→ **Instructions for the task**
What you return must match the material exactly, with every line present.

→ **Data section**
DFT results

## Pb3Si3N8 in C2, S substituting for N (site 1 of 4), 6.25% S
r²SCAN+D3(BJ) results
remark: doubtful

→ **Task answer**
DFT results

## Pb3Si3N8 in C2, S substituting for N (site 1 of 4), 6.25% S
r²SCAN+D3(BJ) results
remark: doubtful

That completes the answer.